- _THE PROBLEM_:
When you return the data, keep each character exactly as it appears.

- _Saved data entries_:

Computed values

TaScS6 (Pm), two-dimensional crystal, thickness 1 layer by LDA -> cleaving energy 0.30 J/m2
MoSSe (P6_3mc), two-dimensional crystal, 2 layers thick by PET-OMAD-S+D3(BJ) (machine-learned potential) -> cleaving energy 0.94 J/m2
GaTlGe2Te2 (R3m), two-dimensional crystal, 2 layers thick by LDA -> cleaving energy 0.18 J/m2
rhombohedral bismuth triiodide (R-3), two-dimensional crystal, 4 layers thick by PBE+D3(BJ) -> cleaving energy 0.22 J/m2
ordered Sb2S0.5Se1.5Te (Cm), two-dimensional crystal, thickness 1 layer by r²SCAN+rVV10 -> cleaving energy 0.33 J/m2
HfTiS2Se2 (Cm), sheet, 2 layers by r²SCAN+rVV10 -> cleaving energy 0.33 J/m2
1T-hafnium diselenide (P-3m1), two-dimensional crystal, 4 layers thick by PBE+D3(BJ) -> cleaving energy 0.46 J/m2
ordered Hf0.5Zr0.5SeTe (Pm), two-dimensional crystal, 2 layers thick by optB88-vdW -> cleaving energy 0.40 J/m2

Computed values

| crystal | space group | case | theory | mean electron effective mass [m_e] |
|---|---|---|---|---|
| C6H16Ga2Cl4N2 | P-1 | at the lattice parameters of C6H16Al2Cl4N2 | r2SCAN+D3(BJ) | 1.66 |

- _SOLUTION_:
Computed values

TaScS6 (Pm), two-dimensional crystal, thickness 1 layer by LDA -> cleaving energy 0.30 J/m2
MoSSe (P6_3mc), two-dimensional crystal, 2 layers thick by PET-OMAD-S+D3(BJ) (machine-learned potential) -> cleaving energy 0.94 J/m2
GaTlGe2Te2 (R3m), two-dimensional crystal, 2 layers thick by LDA -> cleaving energy 0.18 J/m2
rhombohedral bismuth triiodide (R-3), two-dimensional crystal, 4 layers thick by PBE+D3(BJ) -> cleaving energy 0.22 J/m2
ordered Sb2S0.5Se1.5Te (Cm), two-dimensional crystal, thickness 1 layer by r²SCAN+rVV10 -> cleaving energy 0.33 J/m2
HfTiS2Se2 (Cm), sheet, 2 layers by r²SCAN+rVV10 -> cleaving energy 0.33 J/m2
1T-hafnium diselenide (P-3m1), two-dimensional crystal, 4 layers thick by PBE+D3(BJ) -> cleaving energy 0.46 J/m2
ordered Hf0.5Zr0.5SeTe (Pm), two-dimensional crystal, 2 layers thick by optB88-vdW -> cleaving energy 0.40 J/m2

Computed values

| crystal | space group | case | theory | mean electron effective mass [m_e] |
|---|---|---|---|---|
| C6H16Ga2Cl4N2 | P-1 | at the lattice parameters of C6H16Al2Cl4N2 | r2SCAN+D3(BJ) | 1.66 |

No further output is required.